> **INSTRUCTIONS FOR THE TASK**
Reproduce the entries below exactly, but only from the line containing "tetragonal intermetallic TiPt6Ga" to the line containing "trigonal intermetallic Pt3NiAl5(11-20)", inclusive.

Start of DATA EXTRACTS

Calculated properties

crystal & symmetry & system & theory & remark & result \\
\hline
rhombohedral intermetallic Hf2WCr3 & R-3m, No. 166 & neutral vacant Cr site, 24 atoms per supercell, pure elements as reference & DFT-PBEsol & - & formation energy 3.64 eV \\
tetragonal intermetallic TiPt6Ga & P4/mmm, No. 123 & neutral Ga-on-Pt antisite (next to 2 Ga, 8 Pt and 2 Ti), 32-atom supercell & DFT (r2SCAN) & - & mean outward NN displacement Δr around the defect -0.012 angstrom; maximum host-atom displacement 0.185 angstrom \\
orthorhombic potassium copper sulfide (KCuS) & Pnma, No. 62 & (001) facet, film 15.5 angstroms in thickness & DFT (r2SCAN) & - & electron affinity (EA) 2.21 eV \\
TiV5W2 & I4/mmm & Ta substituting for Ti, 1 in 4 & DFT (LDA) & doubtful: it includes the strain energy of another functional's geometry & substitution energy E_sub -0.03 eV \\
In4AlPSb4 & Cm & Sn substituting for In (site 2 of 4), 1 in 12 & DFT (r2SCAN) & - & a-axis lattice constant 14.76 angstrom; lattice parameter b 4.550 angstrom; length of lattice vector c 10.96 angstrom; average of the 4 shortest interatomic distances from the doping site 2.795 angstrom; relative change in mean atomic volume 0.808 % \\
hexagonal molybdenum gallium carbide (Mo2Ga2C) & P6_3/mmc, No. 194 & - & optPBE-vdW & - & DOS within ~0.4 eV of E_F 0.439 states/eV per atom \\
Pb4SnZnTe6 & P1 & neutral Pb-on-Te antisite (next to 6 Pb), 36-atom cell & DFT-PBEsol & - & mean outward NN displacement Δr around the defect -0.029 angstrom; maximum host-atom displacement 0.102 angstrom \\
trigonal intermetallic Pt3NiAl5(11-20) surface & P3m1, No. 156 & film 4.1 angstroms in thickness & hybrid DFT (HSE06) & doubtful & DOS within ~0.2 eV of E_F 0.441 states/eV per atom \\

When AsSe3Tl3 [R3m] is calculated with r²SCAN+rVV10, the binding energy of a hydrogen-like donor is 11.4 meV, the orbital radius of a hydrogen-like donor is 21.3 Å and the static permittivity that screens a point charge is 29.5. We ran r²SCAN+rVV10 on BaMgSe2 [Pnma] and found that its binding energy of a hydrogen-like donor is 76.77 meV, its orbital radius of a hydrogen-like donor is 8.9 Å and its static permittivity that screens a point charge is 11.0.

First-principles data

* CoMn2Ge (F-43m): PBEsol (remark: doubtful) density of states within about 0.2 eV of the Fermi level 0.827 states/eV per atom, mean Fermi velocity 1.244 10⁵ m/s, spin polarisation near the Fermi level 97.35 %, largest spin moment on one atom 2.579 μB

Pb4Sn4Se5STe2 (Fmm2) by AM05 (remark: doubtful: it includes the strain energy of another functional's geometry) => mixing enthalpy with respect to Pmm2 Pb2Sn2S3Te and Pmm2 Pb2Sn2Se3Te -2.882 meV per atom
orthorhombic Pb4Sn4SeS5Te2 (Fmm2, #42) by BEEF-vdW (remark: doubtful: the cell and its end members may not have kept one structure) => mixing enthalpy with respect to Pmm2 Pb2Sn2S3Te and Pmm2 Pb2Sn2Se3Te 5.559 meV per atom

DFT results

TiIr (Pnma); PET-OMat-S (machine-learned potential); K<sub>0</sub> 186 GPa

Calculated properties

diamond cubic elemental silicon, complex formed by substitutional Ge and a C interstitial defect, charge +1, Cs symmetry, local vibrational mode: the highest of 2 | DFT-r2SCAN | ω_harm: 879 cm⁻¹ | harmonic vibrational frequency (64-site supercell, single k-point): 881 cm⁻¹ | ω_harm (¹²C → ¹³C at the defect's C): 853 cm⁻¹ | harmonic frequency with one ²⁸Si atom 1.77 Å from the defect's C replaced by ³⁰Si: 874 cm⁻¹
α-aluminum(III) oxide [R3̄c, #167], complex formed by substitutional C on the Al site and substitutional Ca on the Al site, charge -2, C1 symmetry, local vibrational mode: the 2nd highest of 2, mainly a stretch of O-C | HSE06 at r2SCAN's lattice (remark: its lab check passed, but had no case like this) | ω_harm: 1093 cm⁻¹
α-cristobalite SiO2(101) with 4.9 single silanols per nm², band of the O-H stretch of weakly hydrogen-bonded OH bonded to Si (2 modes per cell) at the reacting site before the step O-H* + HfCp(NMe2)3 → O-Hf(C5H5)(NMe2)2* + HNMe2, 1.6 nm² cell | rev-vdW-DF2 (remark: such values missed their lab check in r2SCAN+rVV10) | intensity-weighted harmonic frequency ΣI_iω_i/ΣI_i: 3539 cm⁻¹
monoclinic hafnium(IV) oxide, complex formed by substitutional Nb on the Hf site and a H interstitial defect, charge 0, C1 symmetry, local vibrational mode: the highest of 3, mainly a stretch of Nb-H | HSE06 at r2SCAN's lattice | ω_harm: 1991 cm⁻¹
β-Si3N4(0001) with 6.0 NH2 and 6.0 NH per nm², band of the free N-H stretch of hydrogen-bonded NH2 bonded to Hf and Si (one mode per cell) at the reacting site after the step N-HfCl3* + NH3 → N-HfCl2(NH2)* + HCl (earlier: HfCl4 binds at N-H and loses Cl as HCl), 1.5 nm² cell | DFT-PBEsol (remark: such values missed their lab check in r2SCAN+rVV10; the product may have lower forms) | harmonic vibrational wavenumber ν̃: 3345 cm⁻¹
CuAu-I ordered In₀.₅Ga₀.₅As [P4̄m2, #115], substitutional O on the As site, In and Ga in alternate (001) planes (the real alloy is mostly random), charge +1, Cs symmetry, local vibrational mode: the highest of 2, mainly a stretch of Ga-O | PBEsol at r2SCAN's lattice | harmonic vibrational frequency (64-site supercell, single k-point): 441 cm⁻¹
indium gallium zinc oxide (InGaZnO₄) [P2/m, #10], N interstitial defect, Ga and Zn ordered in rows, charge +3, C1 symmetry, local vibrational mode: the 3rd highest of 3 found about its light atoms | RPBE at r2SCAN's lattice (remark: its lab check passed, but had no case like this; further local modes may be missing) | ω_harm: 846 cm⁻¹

End of DATA EXTRACTS

> **SOLVED PROBLEM**
tetragonal intermetallic TiPt6Ga & P4/mmm, No. 123 & neutral Ga-on-Pt antisite (next to 2 Ga, 8 Pt and 2 Ti), 32-atom supercell & DFT (r2SCAN) & - & mean outward NN displacement Δr around the defect -0.012 angstrom; maximum host-atom displacement 0.185 angstrom \\
orthorhombic potassium copper sulfide (KCuS) & Pnma, No. 62 & (001) facet, film 15.5 angstroms in thickness & DFT (r2SCAN) & - & electron affinity (EA) 2.21 eV \\
TiV5W2 & I4/mmm & Ta substituting for Ti, 1 in 4 & DFT (LDA) & doubtful: it includes the strain energy of another functional's geometry & substitution energy E_sub -0.03 eV \\
In4AlPSb4 & Cm & Sn substituting for In (site 2 of 4), 1 in 12 & DFT (r2SCAN) & - & a-axis lattice constant 14.76 angstrom; lattice parameter b 4.550 angstrom; length of lattice vector c 10.96 angstrom; average of the 4 shortest interatomic distances from the doping site 2.795 angstrom; relative change in mean atomic volume 0.808 % \\
hexagonal molybdenum gallium carbide (Mo2Ga2C) & P6_3/mmc, No. 194 & - & optPBE-vdW & - & DOS within ~0.4 eV of E_F 0.439 states/eV per atom \\
Pb4SnZnTe6 & P1 & neutral Pb-on-Te antisite (next to 6 Pb), 36-atom cell & DFT-PBEsol & - & mean outward NN displacement Δr around the defect -0.029 angstrom; maximum host-atom displacement 0.102 angstrom \\
trigonal intermetallic Pt3NiAl5(11-20) surface & P3m1, No. 156 & film 4.1 angstroms in thickness & hybrid DFT (HSE06) & doubtful & DOS within ~0.2 eV of E_F 0.441 states/eV per atom \\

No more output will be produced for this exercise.